Activity ▸
Exactly the lines below from the one with "Ga4GeSe7 (I-42m) by" up to and including the one with "SrHgSiS₄ (Pnn2) by" make up the answer, with nothing else added.

Dataset records:
******
- NiRh4Ir7 (space group P-1, triclinic): ML-r2SCAN meta-GGA energy of formation 0.02 eV per atom
- amorphous K32Sb32Sn23Zn13 oxide: ML-r²SCAN+rVV10 (remark: a learned potential made the glass) density 4.93 g/cm³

ML estimates for materials that may not exist (not calculations)

We ran ML-DFT-HSE06 on a (310) slab of Al2GeO5 (Cmc21, orthorhombic) (from the bulk band edges) and found that its ionization potential (IP) is 9.07 eV.
We ran ML-DFT-r2SCAN on Ac2MnLaS6 (P21/c) (at 300 K) and found that its lattice thermal conductivity κ_pure of isotopically pure material is 1.09 W/mK.
When TiN(001) on YSi(111) (CrB structure) is calculated with ML-r²SCAN+rVV10 (remark: this method failed a lab check), the work of separation is 1.41 J/m^2.
When Ga5S5I (P-3m1) is calculated with ML-DFT-r2SCAN (remark: without LO-TO splitting), the highest-frequency Γ mode without LO–TO splitting is 392 cm-1.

## Na3CaMg3AlF14 [R-3m, rhombohedral]
ML-r2SCAN shifted to the HSE06 gap results
lowest photon energy with direct absorption coefficient α_dir ≥ 10 μm⁻¹: 10.08 eV

## BaSrZnSb2 [Cmc21, orthorhombic], 300 K
ML-r2SCAN+rVV10 results
median lifetime of heat-carrying phonons: 7.9 ps

## V4Mo3Ag [P4/mmm, tetragonal]
ML-DFT-r2SCAN results
Debye temperature TD: 380 K

## PbSiO4 [Cmcm], interstitial O
ML-r2SCAN with HSE06 band edges results
remark: further charges may be stable
trap depth Ec − Et (+/0): 1.02 eV

## aktashite (Cu6Hg3As4S12), C-on-As substitution
ML-DFT-HSE06 results
remark: further charges may be stable
trap depth Ec − Et (0/−): 1.07 eV

## Nb4IrIn3 [P4/mmm, tetragonal]
ML-DFT-r2SCAN results
⟨ε2^inter⟩ (800–2500 nm): 36.3

## melt-quenched amorphous W0.56Si0.05B0.39
ML-DFT-r2SCAN results
remark: a learned potential made the glass
avg. bond length: 2.569 angstrom

## BaNaTl5FeCl11 [P-1, triclinic]
ML-r2SCAN+rVV10 and r2SCAN results
hole polaron coupling constant (Froehlich alpha): 5.4

## ScRu4Sn3 [I4/mmm, tetragonal]
ML-DFT-r2SCAN results
Im ε_inter at ħω = 1.5 eV: 16.1

## LaZn2Al4 [Cmmm, orthorhombic]
ML-DFT-r2SCAN results
plasma frequency along the direction where it is lowest: 4.23 eV

## ScHgO3 [R3m, rhombohedral]
ML-DFT-r2SCAN results
crystal binding energy relative to isolated atoms: 4.55 eV atom⁻¹

## NiHf(PO4)2 [C2/m, monoclinic]
ML-DFT-r2SCAN results
effective LO phonon energy ħω_LO: 67.1 meV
Co₀.₆₇B₀.₂₇W₀.₀₆ glass by ML-r2SCAN (remark: a learned potential made the glass) -> energy of formation ΔEf 0.03 eV per atom
Ga4GeSe7 (I-42m) by ML-r2SCAN+rVV10 -> hole effective mass 1.47 m_0
indium tantalate (P2/c), (101) surface, from the bulk band edges by ML-r2SCAN -> ionization potential (IP) 7.36 eV
SrHgSiS₄ (Pnn2) by ML-HSE06 -> high-frequency dielectric constant 5.12
Cs₂Mn₃CdAg₂Cl₁₂ (P-1) by ML-HSE06 -> predicted band gap 3.95 eV
HfAu₂Al (P4/mmm), (101) surface by ML-r2SCAN -> workfunction 4.41 eV
interface of Cd₀.₄₃₇₅Zn₀.₅₆₂₅Se with In₀.₄₃₇₅Ga₀.₅₆₂₅As₀.₇₅Sb₀.₂₅, strained to ZnTe (001) by ML-HSE06 with spin–orbit coupling (remark: this method failed a lab check) -> electron barrier from Zn₀.₅₆₂₅Cd₀.₄₃₇₅Se into In₀.₄₃₇₅Ga₀.₅₆₂₅As₀.₇₅Sb₀.₂₅ -0.31 eV
Na₂DyReO₆ (Fm-3m), (210) surface by ML-r2SCAN -> surface formation energy 1.00 J m-2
| Crystal | Theory | Electron barrier [eV] |
|---|---|---|
| In(101) on LaPO4(010) (monazite structure) | ML-r²SCAN+rVV10 with HSE06 band edges | 3.2 |
| Ce(001) bonded to LaInO₃(001) | ML-r²SCAN+rVV10 with HSE06 band edges | 0.6 |
| La(001) bonded to Ti-ended PbTiO₃(100) | ML-r²SCAN+rVV10 with HSE06 band edges | 0.2 |
| Pb(001) on ScPO4(100) (zircon structure) | ML-r²SCAN+rVV10 with HSE06 band edges | 1.7 |
| CuPd(110) bonded to CeO₂(111) | ML-r²SCAN+rVV10 with HSE06 band edges | 0.9 |
| Ir(111) on LaInO3(100) (orthorhombic perovskite structure) | ML-r²SCAN+rVV10 with HSE06 band edges | 1.9 |
| CoAl(110) bonded to BaSO₄(100) | ML-r²SCAN+rVV10 with HSE06 band edges | 3.2 |
| Al₃Sc(111) bonded to β-silicon nitride-structured Si₃N₄(0001) | ML-r²SCAN+rVV10 with HSE06 band edges | 3.5 |
| La(001) bonded to CaF₂(111) | ML-r²SCAN+rVV10 with HSE06 band edges | 1.9 |
| Rh(001) on MgO(001) (rock salt structure) | ML-r²SCAN+rVV10 with HSE06 band edges | 3.8 |
| Pt(111) bonded to MgGa₂O₄(001) | ML-r²SCAN+rVV10 with HSE06 band edges | 2.4 |
| Ti(0001) bonded to KBr(110) | ML-r²SCAN+rVV10 with HSE06 band edges | 0.9 |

Surrogate-model predictions for real and hypothetical materials (not first-principles results):

| formula | space group | theory | me* [mₑ] |
|---|---|---|---|
| BaHgMoF7 (barium mercury molybdenum fluoride) | C2/m | ML-r²SCAN+U | 0.80 |
| Ag2SiTe3 | P21/c | ML-r²SCAN+rVV10 | 0.46 |
| LaPu2O6 (lanthanum plutonium oxide) | Cm | ML-r²SCAN+U | 6.6 |
| C8H10N4OS2 | P21 | ML-r²SCAN+rVV10 | 5.9 |
| PtCrSbO6 | P21 | ML-r²SCAN+U | 1.15 |
| C18H16Ge | Pc | ML-r²SCAN+rVV10 | 4.2 |
| K2NpF8 | I4/mmm | ML-DFT (r2SCAN) | 22.8 |
| ordered Sr1.2Ca0.8TeBr2 | P-3m1 | ML-r²SCAN+rVV10 | 0.61 |
| sodium triniobate | Pmmn | ML-DFT (r2SCAN) | 1.10 |
| Rb4Mn6O12(TeO6)(TeO3)2 | R-3c | ML-DFT (r2SCAN) | 6.7 |
| Ca5Np2U3Nb5O25 | P-1 | ML-r²SCAN+U | 4.5 |
| Rb3Cd2SnF9 (rubidium cadmium tin fluoride) | P-3m1 | ML-DFT (r2SCAN) | 0.63 |
| Ba6DyLuTi4O18 | Pm | ML-DFT (r2SCAN) | 2.23 |
| Cs2NaScF6 | Fm-3m | ML-r²SCAN+rVV10 | 16.6 |
| ordered Cd0.8Mg0.2Te0.2Se0.8 | I-4 | ML-r²SCAN+rVV10 | 0.130 |
| BeHgP8 (beryllium mercury phosphide) | R-3c | ML-DFT (r2SCAN) | 0.50 |
| C6H4N2S7 | P21 | ML-r²SCAN+rVV10 | 4.3 |
| SrCdNi4Se2O12 | R3 | ML-r²SCAN+U | 0.41 |
| YNbRh2Sb2 (yttrium niobium rhodium antimonide) | Pmn21 | ML-DFT (r2SCAN) | 0.85 |
| RbPrCd16Te5S15 | R-3 | ML-r²SCAN+rVV10 | 0.29 |
| AlVSbO6 | I4122 | ML-r²SCAN+U | 6.2 |
| TaNbIr2Ge2 | Pm | ML-DFT (r2SCAN) | 0.30 |
| Ca2LaSbO6 | R-3 | ML-DFT (r2SCAN) | 0.62 |
| SnBiO2Cl | Cmcm | ML-r²SCAN+rVV10 | 0.40 |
A fitted model's guesses for possibly hypothetical materials (not simulated directly)

* rhombohedral calcium uranate: ML-r2SCAN meta-GGA hole eff. mass 1.92 m_0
******
Task result ▸
Ga4GeSe7 (I-42m) by ML-r2SCAN+rVV10 -> hole effective mass 1.47 m_0
indium tantalate (P2/c), (101) surface, from the bulk band edges by ML-r2SCAN -> ionization potential (IP) 7.36 eV
SrHgSiS₄ (Pnn2) by ML-HSE06 -> high-frequency dielectric constant 5.12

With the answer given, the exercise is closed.